**WORK INSTRUCTION:** Nothing but a number should be given: the count of lines in the data that include the string "coincidence".

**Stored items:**
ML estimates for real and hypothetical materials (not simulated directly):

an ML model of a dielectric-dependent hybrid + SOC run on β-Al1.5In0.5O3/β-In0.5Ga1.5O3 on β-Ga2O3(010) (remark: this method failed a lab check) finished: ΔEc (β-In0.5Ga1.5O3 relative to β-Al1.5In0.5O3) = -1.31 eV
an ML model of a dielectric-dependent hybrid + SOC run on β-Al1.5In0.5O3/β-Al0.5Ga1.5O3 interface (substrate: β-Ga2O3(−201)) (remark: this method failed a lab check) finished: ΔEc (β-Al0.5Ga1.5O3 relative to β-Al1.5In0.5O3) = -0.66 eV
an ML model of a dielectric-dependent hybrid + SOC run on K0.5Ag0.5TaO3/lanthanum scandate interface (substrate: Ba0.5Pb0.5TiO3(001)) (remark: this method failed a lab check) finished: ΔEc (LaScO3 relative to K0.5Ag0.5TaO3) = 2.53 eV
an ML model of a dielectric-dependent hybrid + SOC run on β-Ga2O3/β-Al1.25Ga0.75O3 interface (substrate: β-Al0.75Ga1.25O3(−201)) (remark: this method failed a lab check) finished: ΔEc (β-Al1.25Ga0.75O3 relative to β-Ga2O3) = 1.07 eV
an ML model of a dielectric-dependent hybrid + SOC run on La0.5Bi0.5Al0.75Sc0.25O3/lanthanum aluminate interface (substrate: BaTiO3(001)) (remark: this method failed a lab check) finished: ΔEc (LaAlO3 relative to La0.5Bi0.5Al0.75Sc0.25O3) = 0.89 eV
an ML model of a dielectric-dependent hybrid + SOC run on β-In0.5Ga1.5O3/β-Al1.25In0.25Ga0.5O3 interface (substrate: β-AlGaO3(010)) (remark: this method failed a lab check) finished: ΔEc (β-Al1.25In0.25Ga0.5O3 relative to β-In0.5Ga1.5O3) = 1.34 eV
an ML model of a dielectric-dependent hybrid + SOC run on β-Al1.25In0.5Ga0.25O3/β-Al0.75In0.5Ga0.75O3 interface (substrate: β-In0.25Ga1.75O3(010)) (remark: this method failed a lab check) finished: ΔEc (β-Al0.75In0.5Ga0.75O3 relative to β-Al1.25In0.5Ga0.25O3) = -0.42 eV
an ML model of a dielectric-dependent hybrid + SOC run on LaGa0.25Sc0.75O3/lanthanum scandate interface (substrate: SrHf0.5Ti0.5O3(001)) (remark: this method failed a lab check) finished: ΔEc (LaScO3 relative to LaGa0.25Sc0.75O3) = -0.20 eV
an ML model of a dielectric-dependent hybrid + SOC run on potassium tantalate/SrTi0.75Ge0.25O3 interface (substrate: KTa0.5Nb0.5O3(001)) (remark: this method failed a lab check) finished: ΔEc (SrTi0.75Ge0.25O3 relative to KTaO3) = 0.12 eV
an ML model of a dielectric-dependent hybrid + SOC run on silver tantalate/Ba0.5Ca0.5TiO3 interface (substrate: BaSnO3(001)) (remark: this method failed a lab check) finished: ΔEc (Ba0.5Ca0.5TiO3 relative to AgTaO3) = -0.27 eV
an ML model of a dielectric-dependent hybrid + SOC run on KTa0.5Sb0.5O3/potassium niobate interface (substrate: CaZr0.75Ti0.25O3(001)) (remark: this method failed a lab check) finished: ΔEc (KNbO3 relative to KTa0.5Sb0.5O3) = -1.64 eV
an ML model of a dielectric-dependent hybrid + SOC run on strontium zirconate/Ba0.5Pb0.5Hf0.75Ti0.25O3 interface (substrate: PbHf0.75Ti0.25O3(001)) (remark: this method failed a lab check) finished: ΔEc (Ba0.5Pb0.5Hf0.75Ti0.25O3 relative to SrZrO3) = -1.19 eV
* * *
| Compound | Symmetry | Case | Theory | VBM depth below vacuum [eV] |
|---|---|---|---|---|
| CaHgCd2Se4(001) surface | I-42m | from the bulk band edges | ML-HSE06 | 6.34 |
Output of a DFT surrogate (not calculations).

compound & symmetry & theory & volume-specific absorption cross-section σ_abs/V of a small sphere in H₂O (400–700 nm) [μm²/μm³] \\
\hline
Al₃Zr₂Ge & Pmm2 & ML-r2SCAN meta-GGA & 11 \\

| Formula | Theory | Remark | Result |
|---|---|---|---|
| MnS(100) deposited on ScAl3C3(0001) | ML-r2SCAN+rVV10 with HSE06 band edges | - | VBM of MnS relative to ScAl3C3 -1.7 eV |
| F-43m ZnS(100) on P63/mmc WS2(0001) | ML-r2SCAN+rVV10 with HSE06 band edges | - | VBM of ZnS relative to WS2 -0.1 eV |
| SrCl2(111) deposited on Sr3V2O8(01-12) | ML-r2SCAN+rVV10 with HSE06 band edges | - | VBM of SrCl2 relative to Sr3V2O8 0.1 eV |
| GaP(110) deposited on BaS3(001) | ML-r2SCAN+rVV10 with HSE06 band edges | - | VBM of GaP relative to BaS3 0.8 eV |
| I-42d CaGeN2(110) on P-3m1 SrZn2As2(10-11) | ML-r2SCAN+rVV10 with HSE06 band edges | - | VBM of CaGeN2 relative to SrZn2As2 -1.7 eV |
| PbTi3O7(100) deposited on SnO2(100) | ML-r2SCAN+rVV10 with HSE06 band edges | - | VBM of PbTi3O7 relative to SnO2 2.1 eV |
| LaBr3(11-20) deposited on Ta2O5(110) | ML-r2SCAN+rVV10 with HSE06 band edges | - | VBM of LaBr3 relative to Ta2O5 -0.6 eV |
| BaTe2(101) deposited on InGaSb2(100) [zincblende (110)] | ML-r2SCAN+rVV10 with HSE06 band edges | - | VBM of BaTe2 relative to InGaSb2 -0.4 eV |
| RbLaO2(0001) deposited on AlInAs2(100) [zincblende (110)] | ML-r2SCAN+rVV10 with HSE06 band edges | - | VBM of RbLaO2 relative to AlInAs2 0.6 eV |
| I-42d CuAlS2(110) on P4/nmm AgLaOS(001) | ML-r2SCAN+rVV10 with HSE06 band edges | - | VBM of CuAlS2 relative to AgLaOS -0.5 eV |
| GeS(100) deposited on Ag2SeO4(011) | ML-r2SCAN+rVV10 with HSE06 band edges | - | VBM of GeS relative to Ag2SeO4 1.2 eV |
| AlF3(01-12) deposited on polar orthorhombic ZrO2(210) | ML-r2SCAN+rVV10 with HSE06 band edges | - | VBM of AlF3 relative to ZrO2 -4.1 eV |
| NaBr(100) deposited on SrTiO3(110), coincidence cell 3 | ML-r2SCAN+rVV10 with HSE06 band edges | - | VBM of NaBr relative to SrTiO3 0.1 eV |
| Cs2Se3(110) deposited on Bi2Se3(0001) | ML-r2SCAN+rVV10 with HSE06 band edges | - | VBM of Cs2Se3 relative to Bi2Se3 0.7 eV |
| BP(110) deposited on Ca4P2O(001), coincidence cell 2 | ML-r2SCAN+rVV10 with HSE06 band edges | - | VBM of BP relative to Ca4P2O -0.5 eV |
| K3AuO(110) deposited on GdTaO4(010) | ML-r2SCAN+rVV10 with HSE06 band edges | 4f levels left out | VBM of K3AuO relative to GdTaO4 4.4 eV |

**WRITTEN RESPONSE:** 2